=== YOUR ASSIGNMENT ===
Your answer should consist solely of the lines from the first line of the data through the line with "DFT-r2SCAN gives trigonal", each reproduced exactly.

=== RECORDS SHOWN ===

DFT results

SOGGA gives trigonal TiSn3S6Te2 (P3m1, trigonal) a DOS within ~0.4 eV of E_F of 0.294 states/eV per atom.
OFR2 predicts that a neutral Ca-site vacancy in hexagonal Ca2PdCuP2 (P-6m2, hexagonal) (24-atom cell) has a DOS within ~0.4 eV of E_F of 0.452 states/eV per atom.
optB86b-vdW predicts that a neutral Ca vacancy in BaCaCu2Si2 (P-3m1) (24-atom cell) (remark: doubtful: the average over energy may be far from the value at the Fermi level itself, and can even change the other way) has a DOS within ~0.4 eV of E_F of 0.660 states/eV per atom.
HISS predicts that an Al-for-Zn substitution (next to 2 Ni and 7 Zn) in orthorhombic NiZn6 (Cmcm, orthorhombic) (1 in 24) has a DOS within ~0.4 eV of E_F of 0.189 states/eV per atom.
DFT-HSE06 gives a S-for-Te substitution in hexagonal Y6ZnTe2 (P-62m, hexagonal) (1 in 6) a DOS within ~0.4 eV of E_F of 0.916 states/eV per atom.
DFT (LDA) predicts that a neutral native S interstitial in trigonal TaW3S7Te (P3m1, trigonal) (36-atom cell) (remark: doubtful: the cells may differ in a second way, such as a distortion that only some of them made, so their differences needn't come from the stated change) has a DOS within ~0.4 eV of E_F of 0.223 states/eV per atom.
DFT (LDA) gives a La-for-Sr substitution in cubic Sr2TiTaO6 (Fm-3m, cubic) (1 in 8) a DOS within ~0.4 eV of E_F of 0.240 states/eV per atom.
DFT-r2SCAN gives trigonal Ru4Rh3Co5 (P3m1, trigonal) a DOS within ~0.4 eV of E_F of 1.044 states/eV per atom, a spin polarization near E_F of -9.26 % and a highest spin magnetic moment among all atomic sites of 2.083 Bohr magnetons.
DFT-PBEsol predicts that triclinic MnCoPt4Ni8 (P-1, triclinic) has a DOS within ~0.4 eV of E_F of 1.376 states/eV per atom, a spin polarization near E_F of -43.43 %, a highest spin magnetic moment among all atomic sites of 3.351 Bohr magnetons and a mixing enthalpy with respect to C2/m CoPt2Ni4 and C2/m MnPt2Ni4 of -8.011 meV atom⁻¹.
DFT-HSE06 predicts that a neutral O-site vacancy (site 1 of 2) in rhombohedral Ni2GaGeO6 (R3, rhombohedral) (40-atom cell) has a DOS within ~0.4 eV of E_F of 0.085 states/eV per atom, a spin polarization near E_F of 94.63 %, a total spin moment m_s of the cell of 12 Bohr magnetons and a highest spin magnetic moment among all atomic sites of 1.698 Bohr magnetons.
DFT-HSE06 gives tetragonal TaWCr2 (P4/mmm, tetragonal) a DOS within ~0.4 eV of E_F of 0.506 states/eV per atom, a polycrystalline shear modulus in the Voigt-Reuss-Hill approximation of 105.9 GPa, a Hill Young's modulus E_H of 281.5 GPa, an elastic stiffness constant C11 of 408.7 GPa, an elastic stiffness constant C12 of 258.1 GPa and an elastic stiffness constant C13 of 154.6 GPa.
r²SCAN+rVV10 gives tetragonal V6MnCo (P4/mmm, tetragonal) a DOS within ~0.4 eV of E_F of 0.815 states/eV per atom.
DFT-r2SCAN predicts that a vanadium-for-Ti substitution (site 1 of 3) in trigonal TaTi5C4Si2 (P-3m1, trigonal) (1 in 20) has a DOS within ~0.4 eV of E_F of 0.322 states/eV per atom.
DFT-PBEsol gives neutral Co on the Pt site (next to 4 Co and 8 Pt) in tetragonal MnCoPt6 (P4/mmm, tetragonal) (32-atom cell) (remark: not the ground state) a DOS within ~0.4 eV of E_F of 1.095 states/eV per atom, a spin polarization near E_F of -24.00 % and a highest spin magnetic moment among all atomic sites of 3.778 Bohr magnetons.
MS-B86bl predicts that a Se-for-B substitution in tetragonal Sc2TiRh5B2 (P4/mbm, tetragonal) (1 in 8) has a DOS within ~0.4 eV of E_F of 0.310 states/eV per atom.
MS1 predicts that rhombohedral CuAlSe2 (R3m, rhombohedral) has a DOS within ~0.4 eV of E_F of 0.077 states/eV per atom.
r²SCAN+D3(BJ)+SOC gives a neutral Ca-site vacancy in tetragonal CaIrPtSi2 (P4/nmm, tetragonal) (30-atom cell) a DOS within ~0.4 eV of E_F of 0.365 states/eV per atom.
DFT-PBEsol predicts that neutral O at an interstitial site in tetragonal TiNbPdZn (P4mm, tetragonal) (32-atom cell) has a DOS within ~0.4 eV of E_F of 0.717 states/eV per atom.
DFT-PBEsol gives Ag2Au2Sn (Cm) a DOS within ~0.4 eV of E_F of 0.286 states/eV per atom, a polycrystalline shear modulus in the Voigt-Reuss-Hill approximation of 24.55 GPa, a Hill Young's modulus E_H of 68.98 GPa, a mixing enthalpy with respect to I4/m Ag4Sn and I4/m Au4Sn of -36.38 meV atom⁻¹, a Poisson's ratio (Voigt–Reuss–Hill average) of 0.405 and a polycrystalline P-wave velocity of 3.372 km/s.
DFT (LDA) gives a neutral Ga-site vacancy in cubic CuInGa4O8 (F-43m, cubic) (28-atom cell) a DOS within ~0.4 eV of E_F of 0.461 states/eV per atom, a total spin moment m_s of the cell of 0.023 Bohr magnetons and a highest spin magnetic moment among all atomic sites of 0.016 Bohr magnetons.
vdW-DF-cx predicts that orthorhombic Ba3LaTe4 (Cmmm, orthorhombic) has a DOS within ~0.4 eV of E_F of 0.442 states/eV per atom.
SCAN+rVV10 gives a Pt-for-Pd substitution (site 1 of 3) in monoclinic Pd3Ni5Ge4 (Pm, monoclinic) (1 in 6) a DOS within ~0.4 eV of E_F of 0.482 states/eV per atom.
optB88-vdW predicts that a neutral Pt-on-Ir antisite (site 3 of 3) in Mo2Ir5Pt (Amm2) (32-atom cell) has a DOS within ~0.4 eV of E_F of 0.801 states/eV per atom.
DFT-r2SCAN predicts that a K-for-La substitution (15-fold site) in monoclinic LaPtSn2 (P21/m, monoclinic) (1 in 8) has a DOS within ~0.4 eV of E_F of 0.359 states/eV per atom.
DFT-HSE06 predicts that orthorhombic Mg7CuPb4 (Imm2, orthorhombic) (close pair) has a DOS within ~0.4 eV of E_F of 0.179 states/eV per atom.
MS-B86bl gives an As-for-Pt substitution in A15 Mo3Pt (25% As) a DOS within ~0.4 eV of E_F of 0.777 states/eV per atom.
DFT-PBEsol gives monoclinic InB4P5 (Cm, monoclinic) a DOS within ~0.4 eV of E_F of 0.119 states/eV per atom.
DFT-HSE06 predicts that a neutral native Al interstitial in rhombohedral Zn13Al2 (R-3m, rhombohedral) (30-atom cell) has a DOS within ~0.4 eV of E_F of 0.198 states/eV per atom.
DFT-HSE06 predicts that a neutral Rh-on-Ga antisite (next to 4 Fe and 8 Rh) in FeRh4AuGa2 (P4/mmm) (32-atom cell) has a DOS within ~0.4 eV of E_F of 0.418 states/eV per atom, a spin polarization near E_F of -15.29 % and a highest spin magnetic moment among all atomic sites of 3.661 Bohr magnetons.
HSE06+D3(BJ) predicts that a Sb-for-S substitution (next to 3 Mo) in trigonal TaMoSSe3 (P3m1, trigonal) (1 in 6) has a DOS within ~0.4 eV of E_F of 0.376 states/eV per atom.
MS0 predicts that A15 V3Sb has a DOS within ~0.4 eV of E_F of 0.614 states/eV per atom.
DFT (LDA) predicts that a W-for-Mn substitution in hexagonal MnB2 (P6/mmm, hexagonal) (1 in 8) (remark: not the ground state) has a DOS within ~0.4 eV of E_F of 0.456 states/eV per atom, a spin polarization near E_F of -4.08 %, a total spin moment m_s of the cell of 11.57 Bohr magnetons and a highest spin magnetic moment among all atomic sites of 1.663 Bohr magnetons.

=== RESULT FOR THIS EXERCISE ===
DFT results

SOGGA gives trigonal TiSn3S6Te2 (P3m1, trigonal) a DOS within ~0.4 eV of E_F of 0.294 states/eV per atom.
OFR2 predicts that a neutral Ca-site vacancy in hexagonal Ca2PdCuP2 (P-6m2, hexagonal) (24-atom cell) has a DOS within ~0.4 eV of E_F of 0.452 states/eV per atom.
optB86b-vdW predicts that a neutral Ca vacancy in BaCaCu2Si2 (P-3m1) (24-atom cell) (remark: doubtful: the average over energy may be far from the value at the Fermi level itself, and can even change the other way) has a DOS within ~0.4 eV of E_F of 0.660 states/eV per atom.
HISS predicts that an Al-for-Zn substitution (next to 2 Ni and 7 Zn) in orthorhombic NiZn6 (Cmcm, orthorhombic) (1 in 24) has a DOS within ~0.4 eV of E_F of 0.189 states/eV per atom.
DFT-HSE06 gives a S-for-Te substitution in hexagonal Y6ZnTe2 (P-62m, hexagonal) (1 in 6) a DOS within ~0.4 eV of E_F of 0.916 states/eV per atom.
DFT (LDA) predicts that a neutral native S interstitial in trigonal TaW3S7Te (P3m1, trigonal) (36-atom cell) (remark: doubtful: the cells may differ in a second way, such as a distortion that only some of them made, so their differences needn't come from the stated change) has a DOS within ~0.4 eV of E_F of 0.223 states/eV per atom.
DFT (LDA) gives a La-for-Sr substitution in cubic Sr2TiTaO6 (Fm-3m, cubic) (1 in 8) a DOS within ~0.4 eV of E_F of 0.240 states/eV per atom.
DFT-r2SCAN gives trigonal Ru4Rh3Co5 (P3m1, trigonal) a DOS within ~0.4 eV of E_F of 1.044 states/eV per atom, a spin polarization near E_F of -9.26 % and a highest spin magnetic moment among all atomic sites of 2.083 Bohr magnetons.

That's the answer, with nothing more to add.